What the task asks:
Please output the section of the listing below that opens with the line containing "zinc-blende magnesium telluride, hydrogen" and closes with the line containing "Cd2TeSe (P3m1), interstitial", exactly and with nothing else.
--------------------
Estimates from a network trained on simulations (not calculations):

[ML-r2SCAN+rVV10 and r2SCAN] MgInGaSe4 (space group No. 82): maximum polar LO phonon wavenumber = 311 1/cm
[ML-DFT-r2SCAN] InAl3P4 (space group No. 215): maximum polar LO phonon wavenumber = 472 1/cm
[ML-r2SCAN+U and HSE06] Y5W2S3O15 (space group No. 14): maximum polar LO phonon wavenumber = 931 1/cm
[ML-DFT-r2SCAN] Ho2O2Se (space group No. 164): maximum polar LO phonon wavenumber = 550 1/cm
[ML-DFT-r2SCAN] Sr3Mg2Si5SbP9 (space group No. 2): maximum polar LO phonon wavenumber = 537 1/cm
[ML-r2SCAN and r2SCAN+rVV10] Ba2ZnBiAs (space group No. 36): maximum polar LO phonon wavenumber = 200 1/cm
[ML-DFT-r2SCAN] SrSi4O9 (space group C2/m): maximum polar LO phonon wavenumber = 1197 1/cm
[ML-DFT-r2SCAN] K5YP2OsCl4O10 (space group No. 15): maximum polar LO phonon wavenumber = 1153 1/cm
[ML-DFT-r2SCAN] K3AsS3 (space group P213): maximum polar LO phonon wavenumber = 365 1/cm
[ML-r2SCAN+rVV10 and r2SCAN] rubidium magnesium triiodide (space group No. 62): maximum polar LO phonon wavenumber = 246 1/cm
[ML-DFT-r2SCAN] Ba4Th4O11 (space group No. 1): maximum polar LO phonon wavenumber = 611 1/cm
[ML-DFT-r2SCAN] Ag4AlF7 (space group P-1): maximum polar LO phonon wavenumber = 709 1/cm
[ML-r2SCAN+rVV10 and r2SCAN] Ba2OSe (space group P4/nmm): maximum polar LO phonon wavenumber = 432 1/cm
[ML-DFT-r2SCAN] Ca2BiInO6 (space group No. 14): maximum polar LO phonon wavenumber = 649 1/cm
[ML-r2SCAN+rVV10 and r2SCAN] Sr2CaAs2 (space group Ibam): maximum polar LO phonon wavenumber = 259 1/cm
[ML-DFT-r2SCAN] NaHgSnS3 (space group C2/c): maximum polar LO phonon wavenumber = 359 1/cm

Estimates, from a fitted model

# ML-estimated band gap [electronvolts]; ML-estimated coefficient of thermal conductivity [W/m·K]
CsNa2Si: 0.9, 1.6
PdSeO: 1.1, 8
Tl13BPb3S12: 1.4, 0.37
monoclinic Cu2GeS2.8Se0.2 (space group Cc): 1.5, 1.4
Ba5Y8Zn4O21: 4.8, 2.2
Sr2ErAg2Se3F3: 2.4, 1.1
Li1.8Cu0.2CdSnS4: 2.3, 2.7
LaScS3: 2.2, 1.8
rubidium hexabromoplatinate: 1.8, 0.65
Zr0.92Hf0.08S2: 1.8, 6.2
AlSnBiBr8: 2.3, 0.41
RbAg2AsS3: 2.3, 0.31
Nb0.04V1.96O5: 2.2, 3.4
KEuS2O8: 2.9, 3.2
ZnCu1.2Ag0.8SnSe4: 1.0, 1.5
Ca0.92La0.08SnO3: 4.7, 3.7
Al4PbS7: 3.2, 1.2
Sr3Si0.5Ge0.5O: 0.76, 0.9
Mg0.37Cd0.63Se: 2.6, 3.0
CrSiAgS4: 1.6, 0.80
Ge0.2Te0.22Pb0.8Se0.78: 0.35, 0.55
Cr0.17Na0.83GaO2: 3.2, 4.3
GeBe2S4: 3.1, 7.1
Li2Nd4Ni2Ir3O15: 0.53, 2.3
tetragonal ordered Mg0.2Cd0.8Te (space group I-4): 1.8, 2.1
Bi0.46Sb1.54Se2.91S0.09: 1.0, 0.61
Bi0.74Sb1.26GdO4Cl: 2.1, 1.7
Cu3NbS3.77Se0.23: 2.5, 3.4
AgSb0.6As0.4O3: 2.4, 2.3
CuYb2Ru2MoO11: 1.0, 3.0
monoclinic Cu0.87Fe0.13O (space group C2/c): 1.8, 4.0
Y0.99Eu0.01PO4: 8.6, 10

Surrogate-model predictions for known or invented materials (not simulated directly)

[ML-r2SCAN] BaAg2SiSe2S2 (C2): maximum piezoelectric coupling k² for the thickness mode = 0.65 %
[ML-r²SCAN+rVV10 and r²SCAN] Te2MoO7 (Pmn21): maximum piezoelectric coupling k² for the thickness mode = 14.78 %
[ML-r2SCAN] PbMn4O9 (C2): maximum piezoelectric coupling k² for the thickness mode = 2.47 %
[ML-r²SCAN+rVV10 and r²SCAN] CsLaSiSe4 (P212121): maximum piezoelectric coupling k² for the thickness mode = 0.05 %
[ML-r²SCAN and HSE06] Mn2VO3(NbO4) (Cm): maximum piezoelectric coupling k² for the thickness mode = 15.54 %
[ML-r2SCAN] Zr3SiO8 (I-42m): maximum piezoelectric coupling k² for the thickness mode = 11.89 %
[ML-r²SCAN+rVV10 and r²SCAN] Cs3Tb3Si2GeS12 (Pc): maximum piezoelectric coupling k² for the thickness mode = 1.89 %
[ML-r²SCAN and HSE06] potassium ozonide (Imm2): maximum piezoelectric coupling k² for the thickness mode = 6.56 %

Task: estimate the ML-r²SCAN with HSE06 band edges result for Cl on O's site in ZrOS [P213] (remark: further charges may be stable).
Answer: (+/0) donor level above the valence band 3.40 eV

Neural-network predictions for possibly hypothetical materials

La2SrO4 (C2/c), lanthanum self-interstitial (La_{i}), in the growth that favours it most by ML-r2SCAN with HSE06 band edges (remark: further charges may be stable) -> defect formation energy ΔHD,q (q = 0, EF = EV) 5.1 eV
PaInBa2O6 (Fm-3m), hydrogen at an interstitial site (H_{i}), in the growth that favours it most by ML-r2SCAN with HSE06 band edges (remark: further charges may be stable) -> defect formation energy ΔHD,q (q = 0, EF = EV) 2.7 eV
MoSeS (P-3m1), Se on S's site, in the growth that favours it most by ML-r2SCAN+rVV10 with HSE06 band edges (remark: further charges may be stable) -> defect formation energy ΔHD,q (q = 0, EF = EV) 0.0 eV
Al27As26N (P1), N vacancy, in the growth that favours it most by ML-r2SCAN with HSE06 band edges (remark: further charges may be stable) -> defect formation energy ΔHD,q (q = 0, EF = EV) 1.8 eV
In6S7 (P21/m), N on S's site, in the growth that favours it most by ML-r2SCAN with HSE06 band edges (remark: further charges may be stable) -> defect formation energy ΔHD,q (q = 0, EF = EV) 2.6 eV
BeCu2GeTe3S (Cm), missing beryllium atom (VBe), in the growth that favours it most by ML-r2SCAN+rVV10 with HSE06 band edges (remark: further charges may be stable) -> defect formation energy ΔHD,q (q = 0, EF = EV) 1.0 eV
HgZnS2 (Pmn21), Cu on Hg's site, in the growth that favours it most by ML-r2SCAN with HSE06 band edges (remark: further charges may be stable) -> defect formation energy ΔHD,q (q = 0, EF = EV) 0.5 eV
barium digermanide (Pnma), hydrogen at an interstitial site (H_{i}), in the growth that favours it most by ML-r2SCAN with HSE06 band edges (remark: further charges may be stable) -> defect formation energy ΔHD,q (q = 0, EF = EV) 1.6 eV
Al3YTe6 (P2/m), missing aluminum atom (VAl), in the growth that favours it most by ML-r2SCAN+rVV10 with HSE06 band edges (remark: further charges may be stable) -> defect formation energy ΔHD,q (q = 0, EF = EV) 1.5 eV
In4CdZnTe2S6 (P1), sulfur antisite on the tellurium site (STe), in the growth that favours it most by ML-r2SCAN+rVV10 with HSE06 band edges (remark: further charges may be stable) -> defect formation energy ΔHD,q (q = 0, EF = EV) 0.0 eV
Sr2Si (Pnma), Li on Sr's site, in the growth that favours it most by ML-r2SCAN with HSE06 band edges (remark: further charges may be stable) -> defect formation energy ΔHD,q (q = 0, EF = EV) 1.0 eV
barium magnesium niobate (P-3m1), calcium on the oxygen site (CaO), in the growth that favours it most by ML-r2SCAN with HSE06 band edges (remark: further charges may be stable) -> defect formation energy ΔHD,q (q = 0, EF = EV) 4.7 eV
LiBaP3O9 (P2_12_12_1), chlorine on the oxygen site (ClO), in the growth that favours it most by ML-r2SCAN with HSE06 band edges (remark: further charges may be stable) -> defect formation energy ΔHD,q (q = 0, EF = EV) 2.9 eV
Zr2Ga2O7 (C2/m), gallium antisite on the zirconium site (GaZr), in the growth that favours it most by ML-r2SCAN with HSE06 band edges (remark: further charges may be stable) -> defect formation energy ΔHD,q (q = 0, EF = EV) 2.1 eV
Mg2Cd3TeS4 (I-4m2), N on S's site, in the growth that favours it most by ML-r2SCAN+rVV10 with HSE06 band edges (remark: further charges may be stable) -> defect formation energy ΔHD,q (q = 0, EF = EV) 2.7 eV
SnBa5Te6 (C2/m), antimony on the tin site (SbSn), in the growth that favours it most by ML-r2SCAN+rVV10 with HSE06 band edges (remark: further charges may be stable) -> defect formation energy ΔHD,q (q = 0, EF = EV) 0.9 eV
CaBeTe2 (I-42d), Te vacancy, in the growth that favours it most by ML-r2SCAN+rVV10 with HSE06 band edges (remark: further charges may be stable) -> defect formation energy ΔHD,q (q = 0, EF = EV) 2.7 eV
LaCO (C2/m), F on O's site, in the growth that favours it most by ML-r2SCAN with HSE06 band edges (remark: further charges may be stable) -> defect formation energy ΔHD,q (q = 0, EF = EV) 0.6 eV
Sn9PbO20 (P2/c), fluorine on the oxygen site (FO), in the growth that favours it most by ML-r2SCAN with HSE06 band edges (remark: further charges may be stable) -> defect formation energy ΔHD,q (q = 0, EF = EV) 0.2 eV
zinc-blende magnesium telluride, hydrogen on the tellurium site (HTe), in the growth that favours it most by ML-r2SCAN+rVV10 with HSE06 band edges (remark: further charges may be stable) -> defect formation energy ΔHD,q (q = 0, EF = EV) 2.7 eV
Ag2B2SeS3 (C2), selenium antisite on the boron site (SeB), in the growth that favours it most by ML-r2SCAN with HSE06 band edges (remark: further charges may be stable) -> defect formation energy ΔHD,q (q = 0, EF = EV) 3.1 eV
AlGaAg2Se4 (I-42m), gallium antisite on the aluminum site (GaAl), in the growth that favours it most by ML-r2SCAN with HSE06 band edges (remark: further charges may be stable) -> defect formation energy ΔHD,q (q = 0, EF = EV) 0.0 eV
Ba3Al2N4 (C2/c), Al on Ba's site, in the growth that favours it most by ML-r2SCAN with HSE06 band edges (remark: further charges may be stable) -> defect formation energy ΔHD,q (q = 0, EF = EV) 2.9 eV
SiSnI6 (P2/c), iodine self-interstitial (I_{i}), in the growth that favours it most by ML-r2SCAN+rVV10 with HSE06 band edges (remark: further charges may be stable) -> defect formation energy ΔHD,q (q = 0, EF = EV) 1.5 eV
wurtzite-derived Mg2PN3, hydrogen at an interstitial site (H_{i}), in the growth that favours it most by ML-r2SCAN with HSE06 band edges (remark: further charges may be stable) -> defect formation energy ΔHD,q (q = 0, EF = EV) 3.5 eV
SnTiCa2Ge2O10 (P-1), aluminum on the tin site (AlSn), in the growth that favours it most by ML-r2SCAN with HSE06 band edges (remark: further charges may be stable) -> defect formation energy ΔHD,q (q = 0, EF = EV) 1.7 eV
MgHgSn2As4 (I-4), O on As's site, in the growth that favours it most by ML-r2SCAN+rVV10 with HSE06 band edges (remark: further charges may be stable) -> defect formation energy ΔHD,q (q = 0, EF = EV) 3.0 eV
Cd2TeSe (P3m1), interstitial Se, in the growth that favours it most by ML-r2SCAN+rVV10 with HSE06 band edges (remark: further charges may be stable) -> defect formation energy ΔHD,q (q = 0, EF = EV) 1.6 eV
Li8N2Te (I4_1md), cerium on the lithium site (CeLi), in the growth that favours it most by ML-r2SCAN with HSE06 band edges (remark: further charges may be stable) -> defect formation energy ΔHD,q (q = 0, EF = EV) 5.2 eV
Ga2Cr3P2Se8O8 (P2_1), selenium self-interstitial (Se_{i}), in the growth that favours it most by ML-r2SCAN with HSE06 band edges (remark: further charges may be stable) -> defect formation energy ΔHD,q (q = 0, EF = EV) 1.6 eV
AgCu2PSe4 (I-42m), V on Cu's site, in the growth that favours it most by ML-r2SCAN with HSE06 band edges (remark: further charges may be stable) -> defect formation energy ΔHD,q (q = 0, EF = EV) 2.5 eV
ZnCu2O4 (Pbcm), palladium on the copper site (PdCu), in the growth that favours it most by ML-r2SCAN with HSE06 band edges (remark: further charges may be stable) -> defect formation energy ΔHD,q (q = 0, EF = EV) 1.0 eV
--------------------
Final answer:
zinc-blende magnesium telluride, hydrogen on the tellurium site (HTe), in the growth that favours it most by ML-r2SCAN+rVV10 with HSE06 band edges (remark: further charges may be stable) -> defect formation energy ΔHD,q (q = 0, EF = EV) 2.7 eV
Ag2B2SeS3 (C2), selenium antisite on the boron site (SeB), in the growth that favours it most by ML-r2SCAN with HSE06 band edges (remark: further charges may be stable) -> defect formation energy ΔHD,q (q = 0, EF = EV) 3.1 eV
AlGaAg2Se4 (I-42m), gallium antisite on the aluminum site (GaAl), in the growth that favours it most by ML-r2SCAN with HSE06 band edges (remark: further charges may be stable) -> defect formation energy ΔHD,q (q = 0, EF = EV) 0.0 eV
Ba3Al2N4 (C2/c), Al on Ba's site, in the growth that favours it most by ML-r2SCAN with HSE06 band edges (remark: further charges may be stable) -> defect formation energy ΔHD,q (q = 0, EF = EV) 2.9 eV
SiSnI6 (P2/c), iodine self-interstitial (I_{i}), in the growth that favours it most by ML-r2SCAN+rVV10 with HSE06 band edges (remark: further charges may be stable) -> defect formation energy ΔHD,q (q = 0, EF = EV) 1.5 eV
wurtzite-derived Mg2PN3, hydrogen at an interstitial site (H_{i}), in the growth that favours it most by ML-r2SCAN with HSE06 band edges (remark: further charges may be stable) -> defect formation energy ΔHD,q (q = 0, EF = EV) 3.5 eV
SnTiCa2Ge2O10 (P-1), aluminum on the tin site (AlSn), in the growth that favours it most by ML-r2SCAN with HSE06 band edges (remark: further charges may be stable) -> defect formation energy ΔHD,q (q = 0, EF = EV) 1.7 eV
MgHgSn2As4 (I-4), O on As's site, in the growth that favours it most by ML-r2SCAN+rVV10 with HSE06 band edges (remark: further charges may be stable) -> defect formation energy ΔHD,q (q = 0, EF = EV) 3.0 eV
Cd2TeSe (P3m1), interstitial Se, in the growth that favours it most by ML-r2SCAN+rVV10 with HSE06 band edges (remark: further charges may be stable) -> defect formation energy ΔHD,q (q = 0, EF = EV) 1.6 eV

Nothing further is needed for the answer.